Task
Your answer must contain each line of the listing in which "supercell" appears, copied in full.

Source records
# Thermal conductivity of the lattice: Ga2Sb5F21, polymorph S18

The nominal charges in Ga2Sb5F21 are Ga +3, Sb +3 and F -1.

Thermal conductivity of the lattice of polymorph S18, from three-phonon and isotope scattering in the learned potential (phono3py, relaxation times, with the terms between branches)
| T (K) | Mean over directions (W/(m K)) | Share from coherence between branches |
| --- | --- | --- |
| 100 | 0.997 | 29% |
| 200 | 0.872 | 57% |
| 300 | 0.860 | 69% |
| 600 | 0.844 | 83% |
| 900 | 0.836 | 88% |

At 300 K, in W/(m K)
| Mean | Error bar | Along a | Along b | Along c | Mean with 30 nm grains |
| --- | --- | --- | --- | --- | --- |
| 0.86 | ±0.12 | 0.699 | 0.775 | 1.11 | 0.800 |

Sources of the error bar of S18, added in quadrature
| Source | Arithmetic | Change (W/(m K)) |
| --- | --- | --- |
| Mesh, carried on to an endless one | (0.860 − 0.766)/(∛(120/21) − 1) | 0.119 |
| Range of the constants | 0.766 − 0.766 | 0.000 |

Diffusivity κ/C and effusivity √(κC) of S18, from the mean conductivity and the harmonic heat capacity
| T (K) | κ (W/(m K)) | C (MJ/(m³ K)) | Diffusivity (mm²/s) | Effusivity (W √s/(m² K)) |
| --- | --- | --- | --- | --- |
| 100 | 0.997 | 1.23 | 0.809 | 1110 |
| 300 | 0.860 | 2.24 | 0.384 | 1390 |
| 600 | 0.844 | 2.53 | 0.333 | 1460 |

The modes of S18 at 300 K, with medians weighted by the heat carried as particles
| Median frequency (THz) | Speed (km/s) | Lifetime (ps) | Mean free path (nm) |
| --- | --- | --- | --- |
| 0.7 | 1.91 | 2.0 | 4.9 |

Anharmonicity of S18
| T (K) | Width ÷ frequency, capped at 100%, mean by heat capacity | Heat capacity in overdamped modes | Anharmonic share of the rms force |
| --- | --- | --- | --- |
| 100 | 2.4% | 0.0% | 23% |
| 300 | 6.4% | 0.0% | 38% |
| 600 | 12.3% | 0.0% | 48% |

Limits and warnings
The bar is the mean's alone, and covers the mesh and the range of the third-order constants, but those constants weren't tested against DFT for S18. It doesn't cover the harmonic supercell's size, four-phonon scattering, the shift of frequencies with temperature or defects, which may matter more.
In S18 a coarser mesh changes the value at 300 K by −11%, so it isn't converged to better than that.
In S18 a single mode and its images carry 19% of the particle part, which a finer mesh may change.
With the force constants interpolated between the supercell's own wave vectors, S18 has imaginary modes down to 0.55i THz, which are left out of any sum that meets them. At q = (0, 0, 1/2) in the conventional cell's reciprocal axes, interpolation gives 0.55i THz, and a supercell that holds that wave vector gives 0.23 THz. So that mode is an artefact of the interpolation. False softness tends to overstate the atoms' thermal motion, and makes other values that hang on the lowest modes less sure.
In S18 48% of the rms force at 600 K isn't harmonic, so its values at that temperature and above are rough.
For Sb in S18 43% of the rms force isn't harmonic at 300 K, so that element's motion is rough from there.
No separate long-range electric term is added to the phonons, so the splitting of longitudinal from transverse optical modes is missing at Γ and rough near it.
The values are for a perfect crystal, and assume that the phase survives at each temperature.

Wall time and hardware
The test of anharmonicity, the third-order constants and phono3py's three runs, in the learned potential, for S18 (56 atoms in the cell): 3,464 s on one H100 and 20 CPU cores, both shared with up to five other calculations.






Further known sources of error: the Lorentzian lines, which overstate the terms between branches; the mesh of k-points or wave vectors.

...

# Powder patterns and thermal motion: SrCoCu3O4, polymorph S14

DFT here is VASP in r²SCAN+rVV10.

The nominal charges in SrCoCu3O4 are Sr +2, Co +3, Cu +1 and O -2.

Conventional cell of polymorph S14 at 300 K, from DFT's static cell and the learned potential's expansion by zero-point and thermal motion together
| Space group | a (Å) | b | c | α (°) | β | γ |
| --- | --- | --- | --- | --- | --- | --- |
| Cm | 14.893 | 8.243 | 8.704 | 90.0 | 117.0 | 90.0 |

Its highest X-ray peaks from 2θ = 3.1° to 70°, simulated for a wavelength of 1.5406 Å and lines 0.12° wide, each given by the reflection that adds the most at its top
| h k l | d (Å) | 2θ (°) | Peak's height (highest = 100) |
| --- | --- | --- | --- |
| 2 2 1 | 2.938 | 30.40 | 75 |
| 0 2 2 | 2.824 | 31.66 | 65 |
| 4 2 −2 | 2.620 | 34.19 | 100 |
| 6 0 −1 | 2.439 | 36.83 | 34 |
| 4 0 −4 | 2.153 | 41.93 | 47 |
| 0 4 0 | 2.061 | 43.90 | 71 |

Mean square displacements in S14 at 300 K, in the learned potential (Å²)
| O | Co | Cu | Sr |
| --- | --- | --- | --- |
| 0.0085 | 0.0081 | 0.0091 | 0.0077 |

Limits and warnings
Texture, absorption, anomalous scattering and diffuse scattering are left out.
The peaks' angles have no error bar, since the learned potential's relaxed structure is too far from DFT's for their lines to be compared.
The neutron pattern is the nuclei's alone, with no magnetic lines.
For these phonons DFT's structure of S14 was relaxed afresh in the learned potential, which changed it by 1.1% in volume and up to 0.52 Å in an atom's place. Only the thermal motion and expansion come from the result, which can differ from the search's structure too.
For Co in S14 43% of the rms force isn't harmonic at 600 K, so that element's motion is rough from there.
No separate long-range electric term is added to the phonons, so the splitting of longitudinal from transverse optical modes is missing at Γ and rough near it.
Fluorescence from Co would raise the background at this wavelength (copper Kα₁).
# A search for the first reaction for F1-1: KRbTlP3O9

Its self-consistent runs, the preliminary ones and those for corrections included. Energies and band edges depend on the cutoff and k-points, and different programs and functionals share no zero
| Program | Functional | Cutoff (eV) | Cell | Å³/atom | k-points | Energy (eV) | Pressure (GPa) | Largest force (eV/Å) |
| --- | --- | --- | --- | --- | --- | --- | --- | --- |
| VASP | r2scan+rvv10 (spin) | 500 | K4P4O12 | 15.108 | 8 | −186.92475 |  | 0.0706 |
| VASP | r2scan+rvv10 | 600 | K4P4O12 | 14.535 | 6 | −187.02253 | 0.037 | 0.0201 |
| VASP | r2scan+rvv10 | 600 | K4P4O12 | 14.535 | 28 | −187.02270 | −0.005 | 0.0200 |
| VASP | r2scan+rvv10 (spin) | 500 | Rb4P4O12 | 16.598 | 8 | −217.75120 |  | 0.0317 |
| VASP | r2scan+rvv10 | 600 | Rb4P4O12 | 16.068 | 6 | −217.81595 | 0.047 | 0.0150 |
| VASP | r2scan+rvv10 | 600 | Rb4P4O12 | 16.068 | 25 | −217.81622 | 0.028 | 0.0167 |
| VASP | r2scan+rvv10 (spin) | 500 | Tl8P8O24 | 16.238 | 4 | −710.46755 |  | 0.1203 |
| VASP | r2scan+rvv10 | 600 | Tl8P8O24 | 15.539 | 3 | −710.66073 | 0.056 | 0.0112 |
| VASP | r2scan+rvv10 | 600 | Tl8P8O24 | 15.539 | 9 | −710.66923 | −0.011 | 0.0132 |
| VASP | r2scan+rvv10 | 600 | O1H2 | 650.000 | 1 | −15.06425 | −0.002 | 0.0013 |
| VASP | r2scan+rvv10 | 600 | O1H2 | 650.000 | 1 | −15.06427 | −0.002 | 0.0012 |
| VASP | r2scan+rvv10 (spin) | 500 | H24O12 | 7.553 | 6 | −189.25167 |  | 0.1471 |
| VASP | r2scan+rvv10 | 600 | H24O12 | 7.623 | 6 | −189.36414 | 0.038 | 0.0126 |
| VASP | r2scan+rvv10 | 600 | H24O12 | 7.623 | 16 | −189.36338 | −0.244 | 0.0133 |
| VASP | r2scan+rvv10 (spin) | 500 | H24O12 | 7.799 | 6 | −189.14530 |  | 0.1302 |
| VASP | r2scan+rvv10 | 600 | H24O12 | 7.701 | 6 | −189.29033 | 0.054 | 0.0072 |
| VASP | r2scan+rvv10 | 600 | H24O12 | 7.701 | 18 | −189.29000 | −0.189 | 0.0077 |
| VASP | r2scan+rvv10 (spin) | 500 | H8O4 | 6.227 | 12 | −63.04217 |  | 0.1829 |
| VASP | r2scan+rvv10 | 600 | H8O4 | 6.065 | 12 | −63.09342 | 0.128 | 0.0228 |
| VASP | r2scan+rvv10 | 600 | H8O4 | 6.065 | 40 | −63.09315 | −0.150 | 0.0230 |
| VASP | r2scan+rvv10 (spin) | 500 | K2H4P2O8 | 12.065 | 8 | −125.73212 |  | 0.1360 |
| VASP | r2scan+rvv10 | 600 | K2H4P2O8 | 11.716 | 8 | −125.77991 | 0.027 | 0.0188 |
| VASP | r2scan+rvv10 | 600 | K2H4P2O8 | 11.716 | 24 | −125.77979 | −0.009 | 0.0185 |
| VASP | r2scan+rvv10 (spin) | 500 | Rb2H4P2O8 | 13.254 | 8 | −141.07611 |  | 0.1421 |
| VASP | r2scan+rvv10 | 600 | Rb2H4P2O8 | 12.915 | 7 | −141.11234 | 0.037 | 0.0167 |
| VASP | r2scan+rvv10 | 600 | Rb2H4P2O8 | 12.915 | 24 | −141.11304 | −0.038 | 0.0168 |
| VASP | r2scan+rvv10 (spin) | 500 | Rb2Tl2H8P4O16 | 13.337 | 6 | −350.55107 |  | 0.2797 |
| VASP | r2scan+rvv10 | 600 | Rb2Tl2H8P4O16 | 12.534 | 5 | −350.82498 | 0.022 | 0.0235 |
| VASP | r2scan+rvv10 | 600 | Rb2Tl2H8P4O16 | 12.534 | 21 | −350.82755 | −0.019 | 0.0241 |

Completed task
The bar is the mean's alone, and covers the mesh and the range of the third-order constants, but those constants weren't tested against DFT for S18. It doesn't cover the harmonic supercell's size, four-phonon scattering, the shift of frequencies with temperature or defects, which may matter more.
With the force constants interpolated between the supercell's own wave vectors, S18 has imaginary modes down to 0.55i THz, which are left out of any sum that meets them. At q = (0, 0, 1/2) in the conventional cell's reciprocal axes, interpolation gives 0.55i THz, and a supercell that holds that wave vector gives 0.23 THz. So that mode is an artefact of the interpolation. False softness tends to overstate the atoms' thermal motion, and makes other values that hang on the lowest modes less sure.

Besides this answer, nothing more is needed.